**About this exercise**:
When the line with "atom 0.025 Å" appears below, start repeating lines exactly, and keep going through the line with "of neighbours -0.041"; add nothing outside that span.

**Collected data entries**:
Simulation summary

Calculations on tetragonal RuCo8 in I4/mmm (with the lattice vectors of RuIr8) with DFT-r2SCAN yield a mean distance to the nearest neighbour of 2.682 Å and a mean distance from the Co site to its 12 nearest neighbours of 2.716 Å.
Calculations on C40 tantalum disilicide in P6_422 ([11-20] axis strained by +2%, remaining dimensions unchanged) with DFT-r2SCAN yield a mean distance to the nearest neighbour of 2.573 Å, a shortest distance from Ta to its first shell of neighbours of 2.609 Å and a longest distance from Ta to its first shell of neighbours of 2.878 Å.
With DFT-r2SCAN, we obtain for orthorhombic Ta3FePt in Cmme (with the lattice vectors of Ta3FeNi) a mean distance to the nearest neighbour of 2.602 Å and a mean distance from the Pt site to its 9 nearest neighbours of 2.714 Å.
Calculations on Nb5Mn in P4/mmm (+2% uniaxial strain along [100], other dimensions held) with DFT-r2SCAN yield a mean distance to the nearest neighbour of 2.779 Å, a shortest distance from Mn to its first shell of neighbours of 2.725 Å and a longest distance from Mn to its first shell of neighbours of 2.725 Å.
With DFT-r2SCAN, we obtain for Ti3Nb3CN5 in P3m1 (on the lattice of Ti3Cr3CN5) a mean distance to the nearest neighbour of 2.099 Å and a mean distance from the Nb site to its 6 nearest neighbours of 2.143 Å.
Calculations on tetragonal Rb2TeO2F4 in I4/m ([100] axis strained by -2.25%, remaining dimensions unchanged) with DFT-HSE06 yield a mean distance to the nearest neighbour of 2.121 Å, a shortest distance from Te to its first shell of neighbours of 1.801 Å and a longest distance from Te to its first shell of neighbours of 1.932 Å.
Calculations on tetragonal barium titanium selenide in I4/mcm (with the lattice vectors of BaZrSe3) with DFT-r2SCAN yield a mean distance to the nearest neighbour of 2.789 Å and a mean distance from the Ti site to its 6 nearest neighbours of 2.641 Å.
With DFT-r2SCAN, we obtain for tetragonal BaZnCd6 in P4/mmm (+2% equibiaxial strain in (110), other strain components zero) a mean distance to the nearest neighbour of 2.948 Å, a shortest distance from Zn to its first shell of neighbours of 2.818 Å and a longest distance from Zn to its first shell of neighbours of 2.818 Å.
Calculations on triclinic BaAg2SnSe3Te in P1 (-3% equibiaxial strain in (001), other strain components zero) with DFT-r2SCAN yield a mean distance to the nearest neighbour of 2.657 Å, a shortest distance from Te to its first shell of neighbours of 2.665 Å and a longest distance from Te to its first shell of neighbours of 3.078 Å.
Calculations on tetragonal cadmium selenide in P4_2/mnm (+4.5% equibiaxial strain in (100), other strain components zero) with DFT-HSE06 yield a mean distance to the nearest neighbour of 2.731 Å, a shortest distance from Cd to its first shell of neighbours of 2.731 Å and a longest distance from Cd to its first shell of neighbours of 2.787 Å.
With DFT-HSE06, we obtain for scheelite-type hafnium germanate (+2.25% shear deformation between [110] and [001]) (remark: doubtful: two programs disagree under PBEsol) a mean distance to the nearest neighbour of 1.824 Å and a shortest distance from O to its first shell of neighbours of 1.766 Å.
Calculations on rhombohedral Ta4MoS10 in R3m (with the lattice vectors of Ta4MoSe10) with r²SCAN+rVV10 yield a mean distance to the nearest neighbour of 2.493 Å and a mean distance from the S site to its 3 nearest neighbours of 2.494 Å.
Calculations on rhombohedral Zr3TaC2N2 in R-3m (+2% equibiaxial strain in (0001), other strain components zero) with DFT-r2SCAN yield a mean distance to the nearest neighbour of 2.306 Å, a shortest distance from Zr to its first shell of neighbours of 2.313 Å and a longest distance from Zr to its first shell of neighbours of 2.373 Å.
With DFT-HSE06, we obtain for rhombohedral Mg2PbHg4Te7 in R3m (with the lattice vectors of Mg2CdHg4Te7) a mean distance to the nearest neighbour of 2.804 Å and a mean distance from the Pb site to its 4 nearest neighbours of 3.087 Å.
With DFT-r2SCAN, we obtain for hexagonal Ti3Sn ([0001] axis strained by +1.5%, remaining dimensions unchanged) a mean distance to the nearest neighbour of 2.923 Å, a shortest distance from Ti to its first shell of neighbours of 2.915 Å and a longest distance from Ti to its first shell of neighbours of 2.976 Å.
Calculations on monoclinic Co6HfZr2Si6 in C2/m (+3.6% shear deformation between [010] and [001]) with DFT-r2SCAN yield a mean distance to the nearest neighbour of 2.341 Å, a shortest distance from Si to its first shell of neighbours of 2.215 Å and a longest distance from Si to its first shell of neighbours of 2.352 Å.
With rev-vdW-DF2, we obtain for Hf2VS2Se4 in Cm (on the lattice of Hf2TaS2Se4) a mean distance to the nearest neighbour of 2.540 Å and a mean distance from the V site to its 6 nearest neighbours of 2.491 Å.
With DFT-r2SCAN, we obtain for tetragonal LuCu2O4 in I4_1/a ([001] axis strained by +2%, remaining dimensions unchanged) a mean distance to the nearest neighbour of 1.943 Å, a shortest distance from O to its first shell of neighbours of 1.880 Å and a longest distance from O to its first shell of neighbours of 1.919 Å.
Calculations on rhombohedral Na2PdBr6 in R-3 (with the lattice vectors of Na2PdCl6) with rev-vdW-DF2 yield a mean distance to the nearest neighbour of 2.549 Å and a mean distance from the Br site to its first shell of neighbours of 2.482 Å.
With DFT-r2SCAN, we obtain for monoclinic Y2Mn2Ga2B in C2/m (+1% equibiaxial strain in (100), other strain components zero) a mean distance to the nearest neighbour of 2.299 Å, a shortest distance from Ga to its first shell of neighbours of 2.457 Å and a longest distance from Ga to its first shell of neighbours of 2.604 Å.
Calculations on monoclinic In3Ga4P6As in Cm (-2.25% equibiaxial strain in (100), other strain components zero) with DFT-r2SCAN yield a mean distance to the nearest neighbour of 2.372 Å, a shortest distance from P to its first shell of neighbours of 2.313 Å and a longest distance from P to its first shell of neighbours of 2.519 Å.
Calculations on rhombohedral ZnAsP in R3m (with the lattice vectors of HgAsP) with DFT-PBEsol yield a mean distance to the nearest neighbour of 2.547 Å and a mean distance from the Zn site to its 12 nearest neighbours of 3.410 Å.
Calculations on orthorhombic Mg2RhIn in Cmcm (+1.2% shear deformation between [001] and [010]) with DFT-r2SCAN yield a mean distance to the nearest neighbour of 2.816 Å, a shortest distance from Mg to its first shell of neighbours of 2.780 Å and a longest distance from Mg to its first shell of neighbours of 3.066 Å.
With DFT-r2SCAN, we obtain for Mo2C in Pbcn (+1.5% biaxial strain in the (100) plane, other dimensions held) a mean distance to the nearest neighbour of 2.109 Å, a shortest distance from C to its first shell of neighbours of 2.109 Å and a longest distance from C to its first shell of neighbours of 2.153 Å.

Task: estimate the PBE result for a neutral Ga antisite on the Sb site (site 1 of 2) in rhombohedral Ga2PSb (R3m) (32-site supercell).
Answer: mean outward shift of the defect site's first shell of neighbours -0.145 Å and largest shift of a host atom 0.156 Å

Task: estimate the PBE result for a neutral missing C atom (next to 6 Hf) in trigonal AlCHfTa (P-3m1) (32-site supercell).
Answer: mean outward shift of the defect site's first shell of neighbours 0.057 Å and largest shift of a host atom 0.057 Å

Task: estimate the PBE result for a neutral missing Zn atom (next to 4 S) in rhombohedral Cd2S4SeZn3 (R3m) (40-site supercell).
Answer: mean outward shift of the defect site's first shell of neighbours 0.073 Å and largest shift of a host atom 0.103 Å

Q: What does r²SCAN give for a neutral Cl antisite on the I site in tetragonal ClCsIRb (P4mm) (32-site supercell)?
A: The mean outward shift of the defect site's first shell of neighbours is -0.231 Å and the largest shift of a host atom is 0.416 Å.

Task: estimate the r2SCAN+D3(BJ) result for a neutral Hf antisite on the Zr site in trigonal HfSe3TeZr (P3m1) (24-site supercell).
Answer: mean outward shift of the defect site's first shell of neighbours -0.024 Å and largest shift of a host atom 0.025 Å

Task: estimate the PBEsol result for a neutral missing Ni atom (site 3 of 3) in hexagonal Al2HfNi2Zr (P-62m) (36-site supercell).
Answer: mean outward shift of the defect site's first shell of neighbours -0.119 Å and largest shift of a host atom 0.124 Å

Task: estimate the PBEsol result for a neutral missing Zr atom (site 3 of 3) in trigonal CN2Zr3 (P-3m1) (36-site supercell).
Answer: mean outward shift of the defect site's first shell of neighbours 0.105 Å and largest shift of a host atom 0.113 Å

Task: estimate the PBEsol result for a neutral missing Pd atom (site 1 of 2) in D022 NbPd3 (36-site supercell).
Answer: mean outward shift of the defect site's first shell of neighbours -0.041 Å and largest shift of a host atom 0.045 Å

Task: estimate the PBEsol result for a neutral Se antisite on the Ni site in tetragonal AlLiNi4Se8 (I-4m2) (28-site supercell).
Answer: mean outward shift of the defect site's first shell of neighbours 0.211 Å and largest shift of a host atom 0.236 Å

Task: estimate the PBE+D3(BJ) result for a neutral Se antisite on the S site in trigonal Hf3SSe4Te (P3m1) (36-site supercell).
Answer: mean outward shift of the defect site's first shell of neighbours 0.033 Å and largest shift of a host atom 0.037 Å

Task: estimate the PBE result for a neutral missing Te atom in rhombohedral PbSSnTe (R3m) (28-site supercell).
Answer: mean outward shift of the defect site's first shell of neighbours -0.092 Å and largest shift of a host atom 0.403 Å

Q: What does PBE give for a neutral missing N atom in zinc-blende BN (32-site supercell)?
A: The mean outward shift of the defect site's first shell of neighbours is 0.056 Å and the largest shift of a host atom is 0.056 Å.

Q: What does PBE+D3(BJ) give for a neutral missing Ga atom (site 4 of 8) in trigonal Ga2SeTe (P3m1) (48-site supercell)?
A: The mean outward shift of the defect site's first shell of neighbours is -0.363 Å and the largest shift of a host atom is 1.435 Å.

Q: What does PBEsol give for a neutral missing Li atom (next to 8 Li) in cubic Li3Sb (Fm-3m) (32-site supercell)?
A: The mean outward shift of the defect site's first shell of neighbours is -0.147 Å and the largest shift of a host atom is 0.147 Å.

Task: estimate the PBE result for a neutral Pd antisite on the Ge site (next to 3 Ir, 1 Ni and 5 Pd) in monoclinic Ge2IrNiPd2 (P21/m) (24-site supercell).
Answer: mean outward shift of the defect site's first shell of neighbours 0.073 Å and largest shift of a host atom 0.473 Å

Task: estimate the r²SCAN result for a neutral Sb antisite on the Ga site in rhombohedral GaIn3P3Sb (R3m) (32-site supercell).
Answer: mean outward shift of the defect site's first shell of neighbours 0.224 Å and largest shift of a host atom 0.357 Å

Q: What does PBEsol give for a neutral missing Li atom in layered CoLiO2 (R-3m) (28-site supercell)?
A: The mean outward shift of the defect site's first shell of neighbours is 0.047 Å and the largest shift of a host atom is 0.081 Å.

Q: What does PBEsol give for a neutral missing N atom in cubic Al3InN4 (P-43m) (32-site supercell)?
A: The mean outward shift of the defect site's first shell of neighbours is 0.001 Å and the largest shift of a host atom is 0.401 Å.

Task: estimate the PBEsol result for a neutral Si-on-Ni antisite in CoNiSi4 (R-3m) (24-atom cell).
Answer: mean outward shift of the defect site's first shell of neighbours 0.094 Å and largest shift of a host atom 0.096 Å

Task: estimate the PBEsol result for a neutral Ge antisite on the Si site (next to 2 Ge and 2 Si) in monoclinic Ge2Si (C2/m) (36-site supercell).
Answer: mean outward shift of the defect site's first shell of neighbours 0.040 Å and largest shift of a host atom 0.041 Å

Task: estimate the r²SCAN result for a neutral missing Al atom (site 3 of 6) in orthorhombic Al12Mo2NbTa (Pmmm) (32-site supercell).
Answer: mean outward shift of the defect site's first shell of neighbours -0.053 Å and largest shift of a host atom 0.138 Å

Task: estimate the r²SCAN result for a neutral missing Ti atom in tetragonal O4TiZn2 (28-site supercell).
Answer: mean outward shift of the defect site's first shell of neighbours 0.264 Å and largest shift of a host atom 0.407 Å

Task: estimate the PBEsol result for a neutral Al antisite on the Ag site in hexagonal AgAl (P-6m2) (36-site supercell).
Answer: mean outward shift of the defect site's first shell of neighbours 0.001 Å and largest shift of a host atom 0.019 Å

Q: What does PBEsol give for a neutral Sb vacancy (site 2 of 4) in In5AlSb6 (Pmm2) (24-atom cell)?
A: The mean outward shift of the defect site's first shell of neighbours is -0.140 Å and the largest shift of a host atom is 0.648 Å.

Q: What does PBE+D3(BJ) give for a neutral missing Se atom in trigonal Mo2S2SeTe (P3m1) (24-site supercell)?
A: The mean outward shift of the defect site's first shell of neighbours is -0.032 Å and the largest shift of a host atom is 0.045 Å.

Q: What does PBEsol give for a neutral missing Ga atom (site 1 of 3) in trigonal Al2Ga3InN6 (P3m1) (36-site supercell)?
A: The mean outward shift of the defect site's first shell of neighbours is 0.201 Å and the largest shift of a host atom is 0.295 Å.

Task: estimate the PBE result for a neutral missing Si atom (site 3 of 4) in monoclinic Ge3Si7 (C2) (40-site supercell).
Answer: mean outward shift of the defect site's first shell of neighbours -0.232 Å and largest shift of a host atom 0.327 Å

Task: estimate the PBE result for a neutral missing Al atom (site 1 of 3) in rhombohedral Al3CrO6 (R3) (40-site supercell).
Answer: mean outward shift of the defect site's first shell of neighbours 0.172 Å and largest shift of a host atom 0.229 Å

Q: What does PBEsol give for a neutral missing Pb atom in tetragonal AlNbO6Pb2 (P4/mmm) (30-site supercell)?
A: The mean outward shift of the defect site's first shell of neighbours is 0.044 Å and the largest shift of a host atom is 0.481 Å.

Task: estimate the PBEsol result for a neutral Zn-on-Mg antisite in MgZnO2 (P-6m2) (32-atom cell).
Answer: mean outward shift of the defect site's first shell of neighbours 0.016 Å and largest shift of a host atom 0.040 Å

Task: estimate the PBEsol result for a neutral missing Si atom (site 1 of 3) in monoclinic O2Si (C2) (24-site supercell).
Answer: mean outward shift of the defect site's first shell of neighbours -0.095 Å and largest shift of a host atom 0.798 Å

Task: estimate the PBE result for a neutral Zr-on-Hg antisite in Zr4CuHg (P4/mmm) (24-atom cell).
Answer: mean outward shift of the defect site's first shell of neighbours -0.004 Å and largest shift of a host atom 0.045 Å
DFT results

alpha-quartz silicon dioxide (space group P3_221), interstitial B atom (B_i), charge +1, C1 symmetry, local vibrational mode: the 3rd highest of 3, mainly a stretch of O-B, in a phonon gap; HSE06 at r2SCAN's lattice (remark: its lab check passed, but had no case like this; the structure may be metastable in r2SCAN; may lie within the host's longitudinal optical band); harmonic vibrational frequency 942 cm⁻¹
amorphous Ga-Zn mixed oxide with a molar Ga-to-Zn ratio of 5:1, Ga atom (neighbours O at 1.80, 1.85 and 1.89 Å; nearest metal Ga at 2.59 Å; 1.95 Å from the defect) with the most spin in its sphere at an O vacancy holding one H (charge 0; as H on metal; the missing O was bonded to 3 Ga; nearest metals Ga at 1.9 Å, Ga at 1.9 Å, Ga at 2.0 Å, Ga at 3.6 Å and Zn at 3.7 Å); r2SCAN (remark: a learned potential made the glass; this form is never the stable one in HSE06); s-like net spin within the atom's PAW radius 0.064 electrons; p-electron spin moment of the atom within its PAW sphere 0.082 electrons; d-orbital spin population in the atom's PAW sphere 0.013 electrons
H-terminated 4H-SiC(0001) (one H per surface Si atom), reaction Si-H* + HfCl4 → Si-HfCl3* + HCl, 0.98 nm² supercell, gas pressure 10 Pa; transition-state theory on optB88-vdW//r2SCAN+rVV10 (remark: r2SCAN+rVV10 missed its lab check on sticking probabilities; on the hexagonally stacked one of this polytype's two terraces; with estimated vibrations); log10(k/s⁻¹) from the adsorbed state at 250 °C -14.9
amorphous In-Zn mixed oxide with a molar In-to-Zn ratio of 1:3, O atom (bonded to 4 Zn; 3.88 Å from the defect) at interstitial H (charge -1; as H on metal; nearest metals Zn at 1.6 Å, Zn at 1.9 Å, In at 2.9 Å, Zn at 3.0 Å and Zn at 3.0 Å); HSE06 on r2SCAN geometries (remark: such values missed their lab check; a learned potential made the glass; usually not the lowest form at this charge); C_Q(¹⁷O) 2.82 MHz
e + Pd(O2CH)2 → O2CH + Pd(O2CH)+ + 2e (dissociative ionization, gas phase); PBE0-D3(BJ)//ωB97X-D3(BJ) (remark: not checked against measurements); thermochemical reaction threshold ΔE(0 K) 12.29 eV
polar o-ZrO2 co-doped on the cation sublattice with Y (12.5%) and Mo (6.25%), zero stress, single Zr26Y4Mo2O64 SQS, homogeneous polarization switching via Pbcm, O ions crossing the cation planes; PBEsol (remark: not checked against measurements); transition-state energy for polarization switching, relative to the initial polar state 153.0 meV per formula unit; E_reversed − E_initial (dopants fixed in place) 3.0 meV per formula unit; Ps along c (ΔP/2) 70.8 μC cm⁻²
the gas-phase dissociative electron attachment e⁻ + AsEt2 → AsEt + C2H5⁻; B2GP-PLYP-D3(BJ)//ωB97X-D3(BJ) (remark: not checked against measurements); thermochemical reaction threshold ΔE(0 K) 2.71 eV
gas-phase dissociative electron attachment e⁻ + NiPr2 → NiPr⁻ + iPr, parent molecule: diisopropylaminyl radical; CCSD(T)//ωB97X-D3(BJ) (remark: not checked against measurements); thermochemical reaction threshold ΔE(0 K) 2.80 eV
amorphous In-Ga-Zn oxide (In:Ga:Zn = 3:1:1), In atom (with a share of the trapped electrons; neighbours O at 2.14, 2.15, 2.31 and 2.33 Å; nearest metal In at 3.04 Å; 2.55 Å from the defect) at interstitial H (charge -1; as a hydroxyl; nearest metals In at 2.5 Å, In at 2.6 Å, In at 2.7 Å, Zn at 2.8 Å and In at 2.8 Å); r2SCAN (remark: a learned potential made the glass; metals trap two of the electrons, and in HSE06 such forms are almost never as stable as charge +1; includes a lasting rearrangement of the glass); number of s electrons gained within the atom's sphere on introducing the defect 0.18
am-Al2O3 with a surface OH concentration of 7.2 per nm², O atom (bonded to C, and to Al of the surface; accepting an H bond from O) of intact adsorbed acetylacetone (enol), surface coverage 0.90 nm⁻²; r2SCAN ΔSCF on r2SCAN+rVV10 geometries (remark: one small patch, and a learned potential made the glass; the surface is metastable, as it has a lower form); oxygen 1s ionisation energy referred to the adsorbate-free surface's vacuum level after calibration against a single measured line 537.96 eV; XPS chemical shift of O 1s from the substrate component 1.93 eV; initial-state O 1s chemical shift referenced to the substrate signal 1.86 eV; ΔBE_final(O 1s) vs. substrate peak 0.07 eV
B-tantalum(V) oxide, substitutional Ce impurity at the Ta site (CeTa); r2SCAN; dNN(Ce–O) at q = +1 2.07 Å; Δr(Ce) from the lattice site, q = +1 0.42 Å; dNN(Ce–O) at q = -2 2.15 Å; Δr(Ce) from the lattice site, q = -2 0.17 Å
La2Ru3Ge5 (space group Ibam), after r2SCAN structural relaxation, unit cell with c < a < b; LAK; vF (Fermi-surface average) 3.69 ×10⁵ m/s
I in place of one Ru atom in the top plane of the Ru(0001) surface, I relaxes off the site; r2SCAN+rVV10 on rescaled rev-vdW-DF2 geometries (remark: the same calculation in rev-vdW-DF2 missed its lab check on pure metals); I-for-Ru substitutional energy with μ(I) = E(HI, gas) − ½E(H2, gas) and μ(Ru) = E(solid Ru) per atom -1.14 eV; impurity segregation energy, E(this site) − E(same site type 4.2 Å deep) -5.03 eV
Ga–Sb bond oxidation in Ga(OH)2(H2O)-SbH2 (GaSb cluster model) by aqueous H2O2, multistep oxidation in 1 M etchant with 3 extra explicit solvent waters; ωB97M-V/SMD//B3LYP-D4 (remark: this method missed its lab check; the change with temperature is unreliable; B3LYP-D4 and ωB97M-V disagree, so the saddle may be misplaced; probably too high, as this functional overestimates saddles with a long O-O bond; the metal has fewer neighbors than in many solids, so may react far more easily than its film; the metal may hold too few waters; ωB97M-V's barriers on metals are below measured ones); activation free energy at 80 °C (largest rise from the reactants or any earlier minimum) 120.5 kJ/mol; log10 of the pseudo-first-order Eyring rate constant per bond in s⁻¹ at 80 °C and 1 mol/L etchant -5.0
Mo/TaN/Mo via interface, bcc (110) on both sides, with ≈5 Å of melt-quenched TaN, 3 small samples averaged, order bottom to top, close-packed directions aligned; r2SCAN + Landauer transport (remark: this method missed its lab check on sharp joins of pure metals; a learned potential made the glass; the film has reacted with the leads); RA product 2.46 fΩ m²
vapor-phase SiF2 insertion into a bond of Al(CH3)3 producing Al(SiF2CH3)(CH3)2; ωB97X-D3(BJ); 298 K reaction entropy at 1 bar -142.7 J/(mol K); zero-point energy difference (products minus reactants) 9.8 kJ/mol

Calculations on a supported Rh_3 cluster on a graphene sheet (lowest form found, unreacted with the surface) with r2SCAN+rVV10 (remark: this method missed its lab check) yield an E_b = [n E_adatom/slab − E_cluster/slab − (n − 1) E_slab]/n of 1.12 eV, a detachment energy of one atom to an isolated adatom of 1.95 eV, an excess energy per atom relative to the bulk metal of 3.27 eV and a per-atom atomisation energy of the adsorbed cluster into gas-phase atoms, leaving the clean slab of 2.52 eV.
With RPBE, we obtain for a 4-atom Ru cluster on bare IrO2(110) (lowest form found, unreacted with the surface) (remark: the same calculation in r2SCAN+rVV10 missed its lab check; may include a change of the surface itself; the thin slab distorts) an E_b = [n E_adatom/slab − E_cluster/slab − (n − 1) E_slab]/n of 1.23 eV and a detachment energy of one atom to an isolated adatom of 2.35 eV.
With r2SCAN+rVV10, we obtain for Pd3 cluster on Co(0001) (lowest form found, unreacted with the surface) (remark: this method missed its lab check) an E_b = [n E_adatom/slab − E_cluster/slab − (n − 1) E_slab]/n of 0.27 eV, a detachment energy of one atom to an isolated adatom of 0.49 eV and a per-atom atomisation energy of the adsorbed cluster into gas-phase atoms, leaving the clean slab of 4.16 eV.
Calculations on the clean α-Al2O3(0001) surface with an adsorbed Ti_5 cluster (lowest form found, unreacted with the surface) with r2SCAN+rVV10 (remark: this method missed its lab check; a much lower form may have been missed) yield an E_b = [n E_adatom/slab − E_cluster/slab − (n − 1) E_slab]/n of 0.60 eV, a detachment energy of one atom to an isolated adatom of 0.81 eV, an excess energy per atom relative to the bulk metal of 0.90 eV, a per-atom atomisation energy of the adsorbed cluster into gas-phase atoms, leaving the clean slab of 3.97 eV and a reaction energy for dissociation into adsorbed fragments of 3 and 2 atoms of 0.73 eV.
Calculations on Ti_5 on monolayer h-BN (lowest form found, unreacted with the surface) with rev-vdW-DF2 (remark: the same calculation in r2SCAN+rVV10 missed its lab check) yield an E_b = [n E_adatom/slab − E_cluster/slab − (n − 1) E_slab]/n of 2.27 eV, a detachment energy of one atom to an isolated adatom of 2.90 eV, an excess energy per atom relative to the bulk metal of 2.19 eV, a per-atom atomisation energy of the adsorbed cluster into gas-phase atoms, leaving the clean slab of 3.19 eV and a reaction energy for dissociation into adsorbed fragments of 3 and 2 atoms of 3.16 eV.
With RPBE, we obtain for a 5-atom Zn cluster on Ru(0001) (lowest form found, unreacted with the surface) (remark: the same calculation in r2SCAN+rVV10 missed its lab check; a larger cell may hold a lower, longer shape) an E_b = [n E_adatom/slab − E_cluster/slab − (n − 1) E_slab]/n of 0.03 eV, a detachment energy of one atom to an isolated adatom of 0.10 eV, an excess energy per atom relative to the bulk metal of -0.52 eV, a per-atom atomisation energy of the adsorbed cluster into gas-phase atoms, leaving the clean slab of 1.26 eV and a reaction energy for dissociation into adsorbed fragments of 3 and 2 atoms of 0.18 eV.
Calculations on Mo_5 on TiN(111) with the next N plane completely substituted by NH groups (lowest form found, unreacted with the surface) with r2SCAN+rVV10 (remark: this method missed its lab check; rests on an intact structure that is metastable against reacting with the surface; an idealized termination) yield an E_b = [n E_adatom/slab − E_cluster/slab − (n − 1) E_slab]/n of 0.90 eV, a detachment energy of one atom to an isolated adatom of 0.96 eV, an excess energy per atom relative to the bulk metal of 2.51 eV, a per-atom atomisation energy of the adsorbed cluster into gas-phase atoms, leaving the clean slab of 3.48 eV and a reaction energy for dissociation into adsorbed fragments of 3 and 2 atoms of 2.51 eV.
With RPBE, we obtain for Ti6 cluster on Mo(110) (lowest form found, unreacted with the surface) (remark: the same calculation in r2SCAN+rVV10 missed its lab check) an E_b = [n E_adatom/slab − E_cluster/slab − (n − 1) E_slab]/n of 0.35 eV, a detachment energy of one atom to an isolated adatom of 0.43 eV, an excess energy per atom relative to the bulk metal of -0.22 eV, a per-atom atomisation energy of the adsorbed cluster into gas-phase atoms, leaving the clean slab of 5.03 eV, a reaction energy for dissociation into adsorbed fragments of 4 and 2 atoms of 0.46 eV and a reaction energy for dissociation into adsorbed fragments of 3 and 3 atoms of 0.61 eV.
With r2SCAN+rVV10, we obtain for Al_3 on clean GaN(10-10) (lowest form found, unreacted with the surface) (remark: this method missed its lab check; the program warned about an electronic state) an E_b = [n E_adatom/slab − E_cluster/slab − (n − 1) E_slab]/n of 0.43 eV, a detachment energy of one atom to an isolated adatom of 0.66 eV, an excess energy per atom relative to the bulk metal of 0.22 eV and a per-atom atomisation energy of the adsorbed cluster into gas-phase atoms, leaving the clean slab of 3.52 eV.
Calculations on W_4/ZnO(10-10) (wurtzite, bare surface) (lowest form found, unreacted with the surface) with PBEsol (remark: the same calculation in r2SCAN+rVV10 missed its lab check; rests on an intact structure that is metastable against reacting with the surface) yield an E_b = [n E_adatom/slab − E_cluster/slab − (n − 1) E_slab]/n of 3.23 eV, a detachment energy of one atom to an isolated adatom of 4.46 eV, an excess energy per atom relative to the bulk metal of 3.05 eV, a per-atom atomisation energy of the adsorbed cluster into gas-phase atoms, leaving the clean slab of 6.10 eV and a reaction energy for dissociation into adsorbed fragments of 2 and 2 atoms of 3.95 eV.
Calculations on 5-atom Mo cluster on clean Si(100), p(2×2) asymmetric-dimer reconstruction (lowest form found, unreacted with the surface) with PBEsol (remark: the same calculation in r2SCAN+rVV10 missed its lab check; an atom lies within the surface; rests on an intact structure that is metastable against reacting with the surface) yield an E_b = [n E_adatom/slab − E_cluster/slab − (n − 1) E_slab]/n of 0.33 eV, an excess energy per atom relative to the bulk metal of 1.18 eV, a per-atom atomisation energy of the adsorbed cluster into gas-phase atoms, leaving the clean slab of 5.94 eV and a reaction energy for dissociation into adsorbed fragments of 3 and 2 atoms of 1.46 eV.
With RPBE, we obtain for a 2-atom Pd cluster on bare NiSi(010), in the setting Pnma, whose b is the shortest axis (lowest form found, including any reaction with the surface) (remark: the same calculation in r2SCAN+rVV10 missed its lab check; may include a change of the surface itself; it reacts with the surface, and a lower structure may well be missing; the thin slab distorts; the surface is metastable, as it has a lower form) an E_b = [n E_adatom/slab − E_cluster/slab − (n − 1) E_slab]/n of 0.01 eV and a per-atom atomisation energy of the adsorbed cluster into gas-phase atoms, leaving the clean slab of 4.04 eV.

**Reply to the task**:
Answer: mean outward shift of the defect site's first shell of neighbours -0.024 Å and largest shift of a host atom 0.025 Å

Task: estimate the PBEsol result for a neutral missing Ni atom (site 3 of 3) in hexagonal Al2HfNi2Zr (P-62m) (36-site supercell).
Answer: mean outward shift of the defect site's first shell of neighbours -0.119 Å and largest shift of a host atom 0.124 Å

Task: estimate the PBEsol result for a neutral missing Zr atom (site 3 of 3) in trigonal CN2Zr3 (P-3m1) (36-site supercell).
Answer: mean outward shift of the defect site's first shell of neighbours 0.105 Å and largest shift of a host atom 0.113 Å

Task: estimate the PBEsol result for a neutral missing Pd atom (site 1 of 2) in D022 NbPd3 (36-site supercell).
Answer: mean outward shift of the defect site's first shell of neighbours -0.041 Å and largest shift of a host atom 0.045 Å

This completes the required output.